EXERCISE:
Below are the records; give again exactly the lines that run from the one with "intermetallic CaCo₂Sn₂ (No." through the last line.

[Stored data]
TaSnPtS6 (Cm), sheet, 1 layer; r2SCAN; density of electronic states g(E) within roughly 0.2 eV on either side of the Fermi level: 0.390 states/eV per atom
D03 Fe₃Ge, (110) slab, 8.0 Å film; PBEsol+SOC; density of electronic states g(E) within roughly 0.2 eV on either side of the Fermi level: 0.986 states/eV per atom; highest spin magnetic moment among all atomic sites: 2.638 Bohr magnetons; magnitude of the largest atomic orbital magnetic moment: 0.071 Bohr magnetons
Nb5IrRh4 (P4/mmm), (101) surface, 11.2 Å film; r2SCAN+D3(BJ); density of electronic states g(E) within roughly 0.2 eV on either side of the Fermi level: 0.785 states/eV per atom
intermetallic Zr₃Ti₂Ag (No. 123); HSE06; density of electronic states g(E) within roughly 0.2 eV on either side of the Fermi level: 0.883 states/eV per atom
intermetallic RhCo₄Ga₅ (No. 123), (110) slab, 4.1 Å film; HSE06; density of electronic states g(E) within roughly 0.2 eV on either side of the Fermi level: 0.279 states/eV per atom; spin polarisation near the Fermi level: 0.06 %; highest spin magnetic moment among all atomic sites: 1.782 Bohr magnetons
cerium ruthenium phosphide (CeRu₂P₂) (No. 139), (100) slab, 8.0 Å film; r2SCAN; density of electronic states g(E) within roughly 0.2 eV on either side of the Fermi level: 0.956 states/eV per atom
intermetallic CaAgGa₄ (No. 12), (001) slab, 15.5 Å film; HSE06; density of electronic states g(E) within roughly 0.2 eV on either side of the Fermi level: 0.338 states/eV per atom
intermetallic CaCo₂Sn₂ (No. 139), (101) slab, 11.7 Å film; BEEF-vdW; density of electronic states g(E) within roughly 0.2 eV on either side of the Fermi level: 0.893 states/eV per atom
hafnium zirconium bismuth antimonide (HfZrBiSb), (11-20) film, about 10 Å thick; HSE03; density of electronic states g(E) within roughly 0.2 eV on either side of the Fermi level: 0.541 states/eV per atom
calcium gold silicide (CaAu₂Si₂), (100) film, about 11 Å thick, with Ni for the outermost Au; r2SCAN; density of electronic states g(E) within roughly 0.2 eV on either side of the Fermi level: 0.462 states/eV per atom
lanthanum cobalt nitride (La₆Co₂N) (No. 12), (010) slab, 7.7 Å film; PBEsol; density of electronic states g(E) within roughly 0.2 eV on either side of the Fermi level: 1.208 states/eV per atom
yttrium hafnium nitride (Y₂Hf₂N₃) (No. 12); r2SCAN; density of electronic states g(E) within roughly 0.2 eV on either side of the Fermi level: 0.310 states/eV per atom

EXERCISE ANSWER:
intermetallic CaCo₂Sn₂ (No. 139), (101) slab, 11.7 Å film; BEEF-vdW; density of electronic states g(E) within roughly 0.2 eV on either side of the Fermi level: 0.893 states/eV per atom
hafnium zirconium bismuth antimonide (HfZrBiSb), (11-20) film, about 10 Å thick; HSE03; density of electronic states g(E) within roughly 0.2 eV on either side of the Fermi level: 0.541 states/eV per atom
calcium gold silicide (CaAu₂Si₂), (100) film, about 11 Å thick, with Ni for the outermost Au; r2SCAN; density of electronic states g(E) within roughly 0.2 eV on either side of the Fermi level: 0.462 states/eV per atom
lanthanum cobalt nitride (La₆Co₂N) (No. 12), (010) slab, 7.7 Å film; PBEsol; density of electronic states g(E) within roughly 0.2 eV on either side of the Fermi level: 1.208 states/eV per atom
yttrium hafnium nitride (Y₂Hf₂N₃) (No. 12); r2SCAN; density of electronic states g(E) within roughly 0.2 eV on either side of the Fermi level: 0.310 states/eV per atom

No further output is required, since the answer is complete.